- _What you should do_:
An unaltered copy of every line below is the expected output.

Stored items from a collection:
## Al2O3 (ceramic, 99.5% alumina)
Lab-measured results
thermal conductivity: 36.78 W/(m K)

## Al2O3 (typical value, 873.2 K)
Lab-measured results
thermal conductivity: 9.2 W/(m K)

- _Written solution_:
## Al2O3 (ceramic, 99.5% alumina)
Lab-measured results
thermal conductivity: 36.78 W/(m K)

## Al2O3 (typical value, 873.2 K)
Lab-measured results
thermal conductivity: 9.2 W/(m K)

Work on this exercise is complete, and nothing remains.